EXERCISE PROMPT
Give back nothing but the number of lines in these entries that contain the word "stable".

INPUT FOR THIS TASK

------------------------------

## Be2CrF6 [P4/mmm, No. 123]
ML-r2SCAN+U results
shear modulus G: 27.9 GPa

## Zn5Se4S [I-4]
ML-r²SCAN results
shear modulus G: 31.2 GPa

## Sc2MgAl [Fm-3m]
ML-r²SCAN results
shear modulus G: 45.1 GPa

## Y7InN7 [P4/mmm, No. 123]
ML-PBEsol results
shear modulus G: 97 GPa

## Mg30MnCrO32 [P4/mmm, No. 123]
ML-r2SCAN+U results
shear modulus G: 122 GPa

## Ge5Te6 [R-3, No. 148]
ML-r²SCAN results
shear modulus G: 11.3 GPa

## ScOs4B4 [I4_1/acd, No. 142]
ML-r²SCAN results
shear modulus G: 126 GPa

## Ta4CoSi [P4/mcc, No. 124]
ML-r²SCAN results
shear modulus G: 133 GPa

## MgAl4Zn2SiPd5 [P6_3mc, No. 186]
ML-r²SCAN results
shear modulus G: 46.3 GPa

## Zr2HgC [P63/mmc]
ML-r²SCAN results
shear modulus G: 63 GPa

## Ca2IrPdGe4 [Amm2]
ML-r²SCAN results
shear modulus G: 31.9 GPa

## Ca4Ni2TeWO12 [C2/m, No. 12]
ML-r2SCAN+U results
shear modulus G: 72 GPa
Estimates, from a fitted model

# ML-estimated thermal conductivity [W/(m K)]; ML-estimated volume per atom [Å³ per atom]; ML-estimated Debye θ [K]; ML-estimated bulk modulus K [GPa]
MoS1.09Se0.91, 35.9 18.73 283 52
CaPr1.8Sm0.2Se4, 1.07 25.8 236 62
Gd2.98Pb0.02Fe5O12, 4.49 12.10 494 157
SiSe0.6S1.4, 4.67 25.6 196 14.9
Ga2TlLiSe4, 0.92 25.0 191 32.5
Hf2Li6As3F23, 1.09 12.66 297 33.2
NaGa2LiSe4, 2.17 24.3 214 35.7
Ag5KTe3, 0.210 26.1 137 36.1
R-3m Bi(0001) on P63/mmc Ru(10-11), fit 2
functional: ML-r2SCAN+rVV10
Φ(film) − Φ(substrate): -0.98 eV

NiAl (110)/Nb (110) interface
functional: ML-r2SCAN+rVV10
Φ(film) − Φ(substrate): 0.17 eV

TiSb₂ (101)/ZrGe (001) interface
functional: ML-r2SCAN+rVV10
Φ(film) − Φ(substrate): 0.54 eV

P21/m MoTe2(001) on I4/mmm Hf3Te2(001)
functional: ML-r2SCAN+rVV10
Φ(film) − Φ(substrate): 0.58 eV

Li (110)/Cd (0001) interface
functional: ML-r2SCAN+rVV10
Φ(film) − Φ(substrate): -0.61 eV

VP (101̄0)/ZrSi₂ (021) interface, coincidence cell 4
functional: ML-r2SCAN+rVV10
Φ(film) − Φ(substrate): 0.00 eV

Sn (110)/CoSi (100) interface
functional: ML-r2SCAN+rVV10
Φ(film) − Φ(substrate): -0.07 eV

DyH₂ (110)/MnPt (110) interface
functional: ML-r2SCAN+rVV10
Φ(film) − Φ(substrate): -2.59 eV

TiIr₃ (100)/SrMg (100) interface
functional: ML-r2SCAN+rVV10
Φ(film) − Φ(substrate): 1.82 eV

MoB₂ (101̄1)/W₂C (111) interface
functional: ML-r2SCAN+rVV10
Φ(film) − Φ(substrate): 0.42 eV

LaMg₂ (100)/Ta₂AlC (0001) interface
functional: ML-r2SCAN+rVV10
Φ(film) − Φ(substrate): -1.84 eV

Cu₃Au (111)/W₂C (010) interface
functional: ML-r2SCAN+rVV10
Φ(film) − Φ(substrate): 0.26 eV

Pt (111)/WP₂ (010) interface
functional: ML-r2SCAN+rVV10
Φ(film) − Φ(substrate): 0.80 eV

Cu₃Au (100)/Pt₃Te₄ (0001) interface
functional: ML-r2SCAN+rVV10
Φ(film) − Φ(substrate): -0.17 eV

Pd₃Sn (111)/Cu (110) interface, coincidence cell 2
functional: ML-r2SCAN+rVV10
Φ(film) − Φ(substrate): 0.24 eV

CuAl (112̄)/YIr₂ (100) interface
functional: ML-r2SCAN+rVV10
Φ(film) − Φ(substrate): -0.17 eV

YB₂ (101̄0)/monoclinic NbSe₂ (201̄) interface
functional: ML-r2SCAN+rVV10
Φ(film) − Φ(substrate): -1.07 eV

P4/nmm ZrSiSe(001) on C2/m Ni3Sn4(100), fit 2
functional: ML-r2SCAN+rVV10
Φ(film) − Φ(substrate): 0.59 eV

P6/mmm NdGa2(0001) on P63/mmc Nb2GaC(0001)
functional: ML-r2SCAN+rVV10
Φ(film) − Φ(substrate): -0.21 eV

Fm-3m YP(100) on Fm-3m Ir2P(100), fit 3
functional: ML-r2SCAN+rVV10
Φ(film) − Φ(substrate): -1.11 eV

Fm-3m Rh(111) on P63/mmc Zr(0001)
functional: ML-r2SCAN+rVV10
Φ(film) − Φ(substrate): 0.80 eV

Tl (0001)/Pt (111) interface
functional: ML-r2SCAN+rVV10
Φ(film) − Φ(substrate): -2.18 eV

TiRu (100)/LiTl (100) interface
functional: ML-r2SCAN+rVV10
Φ(film) − Φ(substrate): 0.52 eV

Ti₅Al₂C₃ (0001)/LuPd (111) interface
functional: ML-r2SCAN+rVV10
Φ(film) − Φ(substrate): 0.79 eV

Predictions of a model fitted to DFT for real and hypothetical materials:

| Crystal | Space group | Case | Theory | Remark | Result |
|---|---|---|---|---|---|
| Y4PtAl | F-43m, #216 | - | ML-DFT-r2SCAN | - | predicted VBM–CBM gap 0.0 eV |
| La4Y2C3N6 | Cm, #8 | (001) surface plane | ML-DFT-r2SCAN | - | vacuum work function 2.5 eV |
| ordered Zr1.5Ti0.5Cu | P4/mmm, #123 | (221) surface plane | ML-RPBE | - | RPBE ΔE_ads(*O) -3.1 eV |
| CoGa3 contact to AlGaSb2(001) | - | - | ML-r²SCAN with HSE06 band edges | this method failed a lab check | Schottky barrier Φn 0.5 eV |
| Mg5NbZnPd3Au2 | R3m, #160 | - | ML-DFT-r2SCAN | - | plasma frequency 4.4 eV |
| Ni3PtO2(BO3)2 | C2/m | - | ML-r²SCAN+U | - | formation energy from the elements -1.6 eV atom⁻¹ |
| film of crystalline WN on a-HfSiO4 | - | - | ML-DFT-r2SCAN | a learned potential made the glass; this method failed a lab check | WF_eff 4.5 eV |
| Ge3Rh | P-4m2, #115 | V_Ge migration, path: the easiest | ML-HSE06 on a learned potential's paths | - | E_mig 0.3 eV |
| Pmn21 Cu2ZnSiS4(010) on P63mc ZnO(10-10) | - | - | ML-r²SCAN+rVV10 with HSE06 band edges | - | Ev(Cu2ZnSiS4) - Ev(ZnO) 1.3 eV |
| Sr4InGa4Cu4Se3 | F-43m, #216 | - | ML-DFT-r2SCAN | - | predicted VBM–CBM gap 0.0 eV |
| Zr9AgPt3Rh2 | P4/mmm, #123 | - | ML-DFT-HSE06 | - | predicted VBM–CBM gap 0.0 eV |
| Sr2TiO4 | P21/c | Sr migration by the vacancy mechanism, charge: 2, path: the easiest | ML-HSE06 on a learned potential's paths | - | E_mig 1.6 eV |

A fitted model's guesses for materials that may not exist

ZrNi₂Si₂ (P4/nmm) | ML-r2SCAN meta-GGA | predicted band-gap energy (incl. SOC) 0.0 eV
La2MgSc10Ag (P4/mmm) | ML-r2SCAN meta-GGA | optical reflectivity R at 550 nm 57 %
Ba₃FeTaO₇ (I4mm) | ML-r2SCAN+U and HSE06 | maximum e31,f 0.8 C/m²
(101̄0)-oriented ScPdSbO₆ surface (P3̄1c), from the bulk band edges | ML-HSE06 hybrid DFT | EA 4.7 eV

# Machine-learning estimates for materials that may not exist (not calculations)

C16H28CoN10O10 (P-1, triclinic), interchange of one Co atom and one C atom, charge: 0; ML-r²SCAN; energy to exchange two nearby atoms 2.47 eV
amorphous Cr68La32 oxynitride with 50% N; ML-r2SCAN with HSE06's shift (remark: a learned potential made the glass; this method failed a lab check); predicted Tauc gap 3.05 eV
CH3O3NbSn (P2_1/c, monoclinic); ML-HSE06; predicted band gap 2.97 eV
In (indium) (Cmce, orthorhombic), Ir in dilute solid solution; ML-r2SCAN+rVV10; heat of solution from its element 0.47 eV
WB (110)/Ni (111) interface; ML-r2SCAN+rVV10 (remark: this method failed a lab check); work of separation 4.30 J/m²
Sc2Si (I4/mcm, tetragonal), (312) slab; ML-r2SCAN+rVV10; work function 3.52 eV
melt-quenched amorphous Hf0.56Si0.36Ta0.08Ox; ML-r2SCAN+rVV10 (remark: a learned potential made the glass); Young's modulus 103 GPa
Zr5Zn3Ga9Co (P3m1, trigonal); ML-r²SCAN; bulk modulus 116 GPa
Sr3NiInO6 (P2_1/c, monoclinic), temp. 300 K; ML-r2SCAN+U; isotopically pure lattice thermal conductivity 4.3 W/(m K)
β-Ga2O3 (-201)–PdGe interface; ML-r²SCAN; interface energy 1.44 J/m²
GdNbO4 (010) [C2/c]/Pd4Se (110) [P-42_1c]; ML-r2SCAN+rVV10 (remark: this method failed a lab check); work of separation 1.18 J/m²
Ni3Mo/a-HfSiO4; ML-r²SCAN (remark: a learned potential made the glass; this method failed a lab check); effective work function 4.51 eV
Sr-doped Ag at 500 K; ML-r²SCAN; free energy of segregation to grain boundaries -0.94 eV
Sr3ZrSe5 (P-6m2, hexagonal); ML-r²SCAN (remark: without LO-TO splitting); top optical phonon 240 cm-1
La3HfHgSb6Ru6 (I4/mmm), neutral Sb vacancy, Sb-rich; ML-r²SCAN; defect formation energy 2.96 eV
TaMn2Pd8 (C2/m, monoclinic); ML-r²SCAN; predicted band gap 0.00 eV
Mn5Fe2S8 (P2, monoclinic); ML-r²SCAN; hole mass 3.6 m_e
orthorhombic arsenic pentoxide, iridium-for-oxygen substitution (IrO); ML-r2SCAN with HSE06 band edges (remark: further charges may be stable); transition level above valence band (+1/0) 2.31 eV
Lu3AlO6 (Cmc2_1, orthorhombic), hydrogen-for-oxygen substitution (HO), at the defect's most favorable μ limit; ML-r2SCAN with HSE06 band edges (remark: further charges may be stable); formation energy with Fermi level in mid gap 0.49 eV
YNbB2 (P6_3/mmc, hexagonal); ML-r2SCAN, quasi-harmonic to first order; mean linear thermal expansion at 300 K by r2SCAN 6.4 10⁻⁶/K
BaCeSb2 (R-3m); ML-r2SCAN+rVV10 (remark: without LO-TO splitting); top optical phonon 154 cm-1
K2Cu(CO3)2 (Fdd2, orthorhombic); ML-r²SCAN; hole mass 7.0 m_e
Nd2ZnAl2O7 (Pbam, orthorhombic); ML-r²SCAN; static permittivity 17.7
La5Sc12Tl5CuPt (Immm, orthorhombic); ML-r²SCAN; plasma frequency 1.59 eV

* Cs2AuVBr6 (C2/m): ML-HSE06 estimated least direct gap 1.95 eV
* RbK2NbO4 (I-42m): ML-HSE06 estimated least direct gap 5.55 eV
* CuSb2Mo2O12 (Cmm2): ML-r2SCAN+U+rVV10 estimated least direct gap 1.78 eV
* lanthanum sulfochloride (LaSCl) (Pmmn): ML-r2SCAN+rVV10 estimated least direct gap 3.49 eV
* Ho6Cd2HgTe12 (P2/m): ML-HSE06 (remark: 4f levels left out) estimated least direct gap 1.17 eV
* In4SiO8 (C2/m): ML-r2SCAN estimated least direct gap 2.18 eV
* TlCrO3 (Pnma): ML-GW (G0W0 from r2SCAN) estimated least direct gap 0.97 eV
* NiAsHfS3 (P-1): ML-HSE06 estimated least direct gap 1.03 eV
* C8H24F6N7MgP (P-1): ML-r2SCAN+rVV10 estimated least direct gap 4.87 eV
* S18H11N3O2 (P1): ML-HSE06 estimated least direct gap 3.30 eV
* Mn13H19NO4S (P21): ML-r2SCAN+rVV10 estimated least direct gap 0.85 eV
* FeSeF7 (P21/c): ML-r2SCAN+U estimated least direct gap 3.58 eV
* Y3BiO6 (P21/c): ML-HSE06 estimated least direct gap 4.05 eV
* Ca7InSnAs7 (P-1): ML-r2SCAN estimated least direct gap 0.97 eV
* Si14H15Ir3O4S (P-1): ML-HSE06 estimated least direct gap 2.95 eV
* SrBe2AlFeCu5O9 (R3): ML-r2SCAN estimated least direct gap 0.80 eV
* Rb3LaBi2Se6 (C2/m): ML-r2SCAN+rVV10 estimated least direct gap 2.46 eV
* AgHgI3 (Cmc21): ML-r2SCAN+rVV10 estimated least direct gap 1.53 eV
* CrTaO4F3 (Cc): ML-HSE06 estimated least direct gap 3.93 eV
* Cs21NbGa7F47 (Fm-3m): ML-HSE06 estimated least direct gap 6.16 eV
* Sc3WO6 (R-3): ML-GW (G0W0 from r2SCAN) estimated least direct gap 2.55 eV
* C5H13ClSr2O2S (P21/m): ML-r2SCAN+rVV10 estimated least direct gap 4.73 eV
* NaSi2N3 (P31): ML-GW (G0W0 from r2SCAN) estimated least direct gap 6.70 eV
* Be2Te3O8 (P-3m1): ML-HSE06 estimated least direct gap 4.57 eV
* C6H9ClN2O2 (C2/c): ML-r2SCAN+rVV10 estimated least direct gap 3.47 eV
* FeGa3O6 (Pcca): ML-r2SCAN+U estimated least direct gap 2.62 eV
* MnSrP2O5 (P-1): ML-r2SCAN estimated least direct gap 3.56 eV
* S5H9N2RbO6 (P-1): ML-HSE06 estimated least direct gap 4.77 eV
* Bi2Al8O15 (P-1): ML-r2SCAN estimated least direct gap 3.81 eV
* AgAlTi2O6 (C2/m): ML-HSE06 estimated least direct gap 3.73 eV
* Li10H14MnN4O8 (P-1): ML-HSE06 estimated least direct gap 3.92 eV
* Y4Sc2NbCu3As2Se9 (P-1): ML-r2SCAN estimated least direct gap 0.39 eV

Approximate values from a learned model.

Q: What does ML-r²SCAN give for AcGaN$_{2}$ (P4/nmm)?
A: The formation energy is -0.88 eV per atom.

Q: What does ML-r²SCAN give for La$_{3}$AlGa$_{2}$B$_{3}$Ru$_{6}$ (Cmcm)?
A: The formation energy is -0.59 eV per atom.

Task: estimate the ML-r²SCAN+rVV10 result for HgY$_{2}$ (Pnnm).
Answer: formation energy -0.42 eV per atom

Task: estimate the ML-r²SCAN result for UPt$_{7}$Hg$_{2}$ (C2/m).
Answer: formation energy -0.38 eV per atom

Q: What does ML-r²SCAN+rVV10 give for Ho$_{5}$La$_{2}$Bi$_{2}$ (Cmce)?
A: The formation energy is -0.54 eV per atom.

Task: estimate the ML-r²SCAN result for Ca2Si24Os5Pt5 (P4/nmm).
Answer: formation energy -0.43 eV per atom

Q: What does ML-r²SCAN give for YAgAl (Imm2)?
A: The formation energy is -0.47 eV per atom.

Q: What does ML-r²SCAN+U give for Ba$_{2}$Co$_{2}$O$_{5}$ (Cm)?
A: The formation energy is -2.02 eV per atom.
Compound; Symmetry; System; Theory; Remark; Result
CuBiTiS4; Imma; at 300 K; ML-DFT-r2SCAN; -; median group velocity of heat-carrying phonons 2.3 km s⁻¹
As3 Cr1 O12 Te1; R3c, #161; -; ML-r²SCAN+U; -; separation of the two highest valence bands in the VBM spin channel 0.00 eV
amorphous Si-W-O-N (cation ratio Si:W = 92:8, N/(N+O) = 0.64); -; -; ML-r²SCAN+rVV10; a learned potential made the glass; average cation coordination number 4.1
Cr3 Ta5; P63/mcm, #193; neutral V_Cr center, Cr-rich; ML-DFT-r2SCAN; -; formation energy without structural relaxation 2.4 eV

Values estimated by a neural network for possibly hypothetical materials (not first-principles results):

Formula & Theory & Work per unit area to rigidly separate the interface [J m⁻²] \\
\hline
NiTe$_2$/monolayer PtSe$_2$ & ML-r2SCAN+rVV10 & 0.32 \\
monolayer SnO on ZrN(100) & ML-r2SCAN+rVV10 & 0.93 \\
Ni(111)/monolayer BiOI & ML-r2SCAN+rVV10 & 0.68 \\
TiTe$_2$/monolayer Bi$_2$Se$_3$ & ML-r2SCAN+rVV10 & 0.25 \\
NiTe$_2$/monolayer WSSe (S side down) & ML-r2SCAN+rVV10 & 0.29 \\
1T-TaS$_2$/monolayer WSi$_2$N$_4$ & ML-r2SCAN+rVV10 & 0.32 \\
monolayer MoTe2 on Al(110) & ML-r2SCAN+rVV10 & 0.58 \\
ZrC(100)/monolayer MoSSe (S side down) & ML-r2SCAN+rVV10 & 0.64 \\
Bi(0001)/monolayer ZrNCl & ML-r2SCAN+rVV10 & 0.21 \\
HfTe$_2$/monolayer WSSe (Se side down) & ML-r2SCAN+rVV10 & 0.27 \\
NbN(100)/monolayer PtS$_2$ & ML-r2SCAN+rVV10 & 1.98 \\
monolayer HfSe2 on VTe2 & ML-r2SCAN+rVV10 & 0.27 \\
monolayer GaTe on Hf(0001) & ML-r2SCAN+rVV10 & 1.83 \\
TiC(100)/monolayer ZrS$_2$ & ML-r2SCAN+rVV10 & 0.63 \\
Ti$_2$CCl$_2$/monolayer BiOCl & ML-r2SCAN+rVV10 & 0.22 \\
Al(100)/monolayer SnSe$_2$ & ML-r2SCAN+rVV10 & 5.86 \\
monolayer MoSSe (S side down) on As(0001) & ML-r2SCAN+rVV10 & 0.28 \\
TaN(100)/monolayer Sb$_2$Te$_3$ & ML-r2SCAN+rVV10 & 1.86 \\
NbC(100)/monolayer ZrSe$_2$ & ML-r2SCAN+rVV10 & 0.95 \\
RhTe$_2$/monolayer SnS$_2$ & ML-r2SCAN+rVV10 & 0.26 \\
Ti(10$\bar{1}$1)/monolayer GaTe & ML-r2SCAN+rVV10 & 3.16 \\
Au(100)/monolayer TiS$_3$ & ML-r2SCAN+rVV10 & 0.71 \\
HfTe$_2$/monolayer SnSe$_2$ & ML-r2SCAN+rVV10 & 0.22 \\
Pt(110)/monolayer Bi$_2$Te$_3$ & ML-r2SCAN+rVV10 & 2.72 \\
monolayer MoSSe (Se side down) on VN(100) & ML-r2SCAN+rVV10 & 0.57 \\
Os(10$\bar{1}$0)/monolayer α-In$_2$Se$_3$ (tetrahedral In down) & ML-r2SCAN+rVV10 & 4.05 \\
monolayer PtTe2 on TiS2 & ML-r2SCAN+rVV10 & 0.31 \\
Ru(10$\bar{1}$1)/monolayer MoS$_2$ & ML-r2SCAN+rVV10 & 1.86 \\
NiSi$_2$(110)/monolayer GaSe & ML-r2SCAN+rVV10 & 0.33 \\
Pd(111)/monolayer GaS & ML-r2SCAN+rVV10 & 1.16 \\
Co(0001)/monolayer HfSe$_2$ & ML-r2SCAN+rVV10 & 1.03 \\
Ag(100)/monolayer PdS$_2$ & ML-r2SCAN+rVV10 & 0.80 \\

Approximate values from a learned model (not calculations):

manganese monouranate in Imma by ML-r2SCAN+U -> vibrational free energy (100 K) 55.7 meV/atom
NaAlS2 in R-3m by ML-r2SCAN -> vibrational free energy (100 K) 41.6 meV/atom
Ba6Mn2ON6 in R-3 by ML-r2SCAN -> vibrational free energy (100 K) 39.1 meV/atom
MgSnO3 in R3c by ML-r2SCAN+U -> vibrational free energy (100 K) 71.1 meV/atom
RbYS2 in R-3m by ML-r2SCAN -> vibrational free energy (100 K) 26.0 meV/atom
HfLa2Ni4Sb4 in I-42m by ML-r2SCAN -> vibrational free energy (100 K) 20.4 meV/atom
NaP4N7 in C2/c by ML-r2SCAN -> vibrational free energy (100 K) 111.6 meV/atom
Ti3NbP4 in Pm-3m by ML-r2SCAN -> vibrational free energy (100 K) 44.1 meV/atom
Ni2AcTaO6 in R3 by ML-r2SCAN+U -> vibrational free energy (100 K) 58.4 meV/atom
Tl2Sn(IO3)6 in R-3 by ML-r2SCAN -> vibrational free energy (100 K) 55.4 meV/atom
Ce8Pt2ZrO20 in C2/m by ML-r2SCAN+U -> vibrational free energy (100 K) 54.7 meV/atom
Ca2BeN2 in I4/mmm by ML-r2SCAN -> vibrational free energy (100 K) 71.6 meV/atom
scandium digermanide in Cmcm by ML-r2SCAN -> vibrational free energy (100 K) 26.8 meV/atom
Zn7Ag2Pt in P-31m by ML-r2SCAN -> vibrational free energy (100 K) 16.1 meV/atom
tribarium diarsenate in Cmce by ML-r2SCAN+U -> vibrational free energy (100 K) 56.7 meV/atom
PS2 in C2 by ML-r2SCAN+rVV10 -> vibrational free energy (100 K) 44.2 meV/atom
YMnS4 in I41/amd by ML-r2SCAN+U -> vibrational free energy (100 K) 36.9 meV/atom
Ru5Al3 in I4/mcm by ML-r2SCAN -> vibrational free energy (100 K) 38.5 meV/atom
Hf5Ge12Sb4Pt15 in P4/mbm by ML-r2SCAN -> vibrational free energy (100 K) 19.2 meV/atom
AgF4 in Fdd2 by ML-r2SCAN -> vibrational free energy (100 K) 45.4 meV/atom
Mg3Al2Se6 in R3 by ML-r2SCAN+rVV10 -> vibrational free energy (100 K) 32.2 meV/atom
Tl2MnSnS4 in C2/c by ML-r2SCAN -> vibrational free energy (100 K) 18.8 meV/atom
Zn2Be5O7 in C2 by ML-r2SCAN -> vibrational free energy (100 K) 98.2 meV/atom
RbBaY3Te4S2 in R-3m by ML-r2SCAN -> vibrational free energy (100 K) 15.4 meV/atom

------------------------------

OUTPUT FOR THIS TASK
2